## PROBLEM REQUIREMENTS
Every line in the data below from the one containing "Machine-learning estimates, not calculations" down to the one containing "When Fe3C (010)", both included, must be retyped exactly; no other line is to appear.

## SOURCE RECORDS
------------------------------
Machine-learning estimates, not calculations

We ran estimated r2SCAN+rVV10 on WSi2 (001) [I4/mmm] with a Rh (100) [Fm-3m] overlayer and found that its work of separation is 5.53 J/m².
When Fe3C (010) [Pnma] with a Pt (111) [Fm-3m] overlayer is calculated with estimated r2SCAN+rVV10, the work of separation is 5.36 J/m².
------------------------------
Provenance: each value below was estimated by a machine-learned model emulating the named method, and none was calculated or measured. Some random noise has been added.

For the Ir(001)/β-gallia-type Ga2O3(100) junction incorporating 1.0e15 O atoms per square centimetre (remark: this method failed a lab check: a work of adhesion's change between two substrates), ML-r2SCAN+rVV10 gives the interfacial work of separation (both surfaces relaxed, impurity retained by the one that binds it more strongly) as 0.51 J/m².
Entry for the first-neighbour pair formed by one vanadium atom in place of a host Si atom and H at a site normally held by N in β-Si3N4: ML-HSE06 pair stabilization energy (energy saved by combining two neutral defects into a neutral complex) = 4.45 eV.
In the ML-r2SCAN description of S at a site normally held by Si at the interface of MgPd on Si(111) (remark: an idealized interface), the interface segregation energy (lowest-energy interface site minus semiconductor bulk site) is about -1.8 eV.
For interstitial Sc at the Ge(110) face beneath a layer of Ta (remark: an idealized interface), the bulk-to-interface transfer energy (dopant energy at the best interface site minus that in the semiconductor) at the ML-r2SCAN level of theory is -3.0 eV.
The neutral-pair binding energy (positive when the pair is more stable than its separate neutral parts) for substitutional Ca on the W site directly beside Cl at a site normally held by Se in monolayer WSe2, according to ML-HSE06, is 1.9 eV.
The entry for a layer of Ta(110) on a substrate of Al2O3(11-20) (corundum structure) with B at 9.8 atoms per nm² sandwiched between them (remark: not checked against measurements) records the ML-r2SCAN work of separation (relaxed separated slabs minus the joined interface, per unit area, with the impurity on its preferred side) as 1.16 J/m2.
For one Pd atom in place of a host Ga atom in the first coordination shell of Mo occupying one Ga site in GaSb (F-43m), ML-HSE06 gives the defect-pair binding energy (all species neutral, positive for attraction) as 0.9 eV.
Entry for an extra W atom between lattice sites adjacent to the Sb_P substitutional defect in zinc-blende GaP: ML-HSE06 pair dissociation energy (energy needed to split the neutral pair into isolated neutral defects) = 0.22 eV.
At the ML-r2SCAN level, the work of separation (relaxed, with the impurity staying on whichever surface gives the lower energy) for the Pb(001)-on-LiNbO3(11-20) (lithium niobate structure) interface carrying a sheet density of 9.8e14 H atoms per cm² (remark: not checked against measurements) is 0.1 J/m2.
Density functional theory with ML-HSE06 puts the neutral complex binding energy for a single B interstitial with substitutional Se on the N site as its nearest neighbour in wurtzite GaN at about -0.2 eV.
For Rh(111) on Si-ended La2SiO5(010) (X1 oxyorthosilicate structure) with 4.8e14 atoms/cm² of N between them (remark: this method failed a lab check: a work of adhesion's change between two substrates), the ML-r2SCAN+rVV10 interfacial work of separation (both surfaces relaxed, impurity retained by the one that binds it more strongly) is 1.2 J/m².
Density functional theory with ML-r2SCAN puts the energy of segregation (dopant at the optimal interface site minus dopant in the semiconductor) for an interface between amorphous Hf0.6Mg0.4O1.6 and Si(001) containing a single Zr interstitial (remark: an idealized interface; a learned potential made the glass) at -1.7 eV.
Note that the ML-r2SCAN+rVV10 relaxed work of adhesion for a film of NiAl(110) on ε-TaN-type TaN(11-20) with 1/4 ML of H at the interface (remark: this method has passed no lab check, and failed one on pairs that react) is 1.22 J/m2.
------------------------------
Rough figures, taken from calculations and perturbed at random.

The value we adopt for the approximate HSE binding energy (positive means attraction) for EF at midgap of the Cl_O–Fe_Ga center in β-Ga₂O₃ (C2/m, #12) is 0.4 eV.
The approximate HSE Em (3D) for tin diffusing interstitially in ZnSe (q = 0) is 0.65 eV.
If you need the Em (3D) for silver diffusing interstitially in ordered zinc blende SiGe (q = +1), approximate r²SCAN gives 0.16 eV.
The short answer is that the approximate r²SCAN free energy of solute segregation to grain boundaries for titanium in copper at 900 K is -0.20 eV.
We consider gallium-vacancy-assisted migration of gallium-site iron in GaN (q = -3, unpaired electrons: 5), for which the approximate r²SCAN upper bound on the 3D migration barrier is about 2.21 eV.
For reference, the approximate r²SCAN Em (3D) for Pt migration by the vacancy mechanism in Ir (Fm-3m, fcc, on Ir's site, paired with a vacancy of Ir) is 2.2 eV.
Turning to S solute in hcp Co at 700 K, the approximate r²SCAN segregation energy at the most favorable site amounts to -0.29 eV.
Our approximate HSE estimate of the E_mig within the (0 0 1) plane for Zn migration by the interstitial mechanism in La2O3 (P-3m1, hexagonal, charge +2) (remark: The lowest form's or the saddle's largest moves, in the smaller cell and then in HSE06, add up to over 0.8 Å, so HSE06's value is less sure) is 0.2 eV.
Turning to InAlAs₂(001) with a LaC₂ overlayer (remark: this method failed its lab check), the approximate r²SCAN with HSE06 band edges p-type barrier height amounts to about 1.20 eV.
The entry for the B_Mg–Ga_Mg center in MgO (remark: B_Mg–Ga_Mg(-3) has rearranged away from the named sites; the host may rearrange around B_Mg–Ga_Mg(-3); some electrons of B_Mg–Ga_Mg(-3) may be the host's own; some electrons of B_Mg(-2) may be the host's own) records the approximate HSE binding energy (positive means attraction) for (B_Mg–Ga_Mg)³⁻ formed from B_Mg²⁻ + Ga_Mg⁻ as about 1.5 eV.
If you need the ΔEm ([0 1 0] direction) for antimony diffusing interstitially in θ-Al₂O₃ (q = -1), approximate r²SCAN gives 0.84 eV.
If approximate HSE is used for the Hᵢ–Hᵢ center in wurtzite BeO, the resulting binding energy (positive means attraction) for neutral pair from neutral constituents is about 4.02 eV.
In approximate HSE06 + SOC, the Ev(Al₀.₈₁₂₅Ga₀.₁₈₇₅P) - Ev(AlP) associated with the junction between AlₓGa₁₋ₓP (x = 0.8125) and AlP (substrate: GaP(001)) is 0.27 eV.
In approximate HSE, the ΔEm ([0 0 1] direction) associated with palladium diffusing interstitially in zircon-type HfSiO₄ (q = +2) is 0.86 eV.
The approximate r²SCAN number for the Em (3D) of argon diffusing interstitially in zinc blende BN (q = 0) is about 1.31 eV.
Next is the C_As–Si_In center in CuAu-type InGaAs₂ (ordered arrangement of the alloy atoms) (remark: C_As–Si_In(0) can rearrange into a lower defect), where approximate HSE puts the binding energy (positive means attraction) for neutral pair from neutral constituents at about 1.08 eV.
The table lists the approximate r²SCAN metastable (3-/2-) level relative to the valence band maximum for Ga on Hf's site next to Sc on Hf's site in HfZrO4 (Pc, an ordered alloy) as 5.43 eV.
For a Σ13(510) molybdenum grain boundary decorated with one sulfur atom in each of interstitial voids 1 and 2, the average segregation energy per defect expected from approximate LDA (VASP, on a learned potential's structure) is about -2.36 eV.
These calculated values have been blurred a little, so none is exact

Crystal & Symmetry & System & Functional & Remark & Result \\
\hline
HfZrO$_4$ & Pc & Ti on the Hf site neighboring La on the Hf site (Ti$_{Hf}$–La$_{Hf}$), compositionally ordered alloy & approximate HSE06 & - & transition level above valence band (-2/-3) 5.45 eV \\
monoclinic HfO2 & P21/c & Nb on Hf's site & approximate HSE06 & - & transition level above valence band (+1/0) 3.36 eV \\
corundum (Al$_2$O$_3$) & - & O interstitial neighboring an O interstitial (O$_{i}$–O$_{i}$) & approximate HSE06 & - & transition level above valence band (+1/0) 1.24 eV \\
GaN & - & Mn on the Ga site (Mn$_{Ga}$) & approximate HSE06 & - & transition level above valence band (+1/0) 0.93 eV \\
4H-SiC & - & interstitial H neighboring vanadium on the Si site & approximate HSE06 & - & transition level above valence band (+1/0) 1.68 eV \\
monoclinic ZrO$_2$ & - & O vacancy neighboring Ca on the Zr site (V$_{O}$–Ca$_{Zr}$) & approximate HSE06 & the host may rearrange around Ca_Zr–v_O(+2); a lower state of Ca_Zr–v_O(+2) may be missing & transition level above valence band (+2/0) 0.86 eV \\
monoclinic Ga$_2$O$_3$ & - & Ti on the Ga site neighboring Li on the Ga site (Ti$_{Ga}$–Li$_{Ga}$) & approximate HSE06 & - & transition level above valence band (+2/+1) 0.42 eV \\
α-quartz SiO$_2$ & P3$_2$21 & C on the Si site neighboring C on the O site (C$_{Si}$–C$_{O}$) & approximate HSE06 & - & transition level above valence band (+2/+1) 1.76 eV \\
------------------------------
## THE COMPLETED TASK
Machine-learning estimates, not calculations

We ran estimated r2SCAN+rVV10 on WSi2 (001) [I4/mmm] with a Rh (100) [Fm-3m] overlayer and found that its work of separation is 5.53 J/m².
When Fe3C (010) [Pnma] with a Pt (111) [Fm-3m] overlayer is calculated with estimated r2SCAN+rVV10, the work of separation is 5.36 J/m².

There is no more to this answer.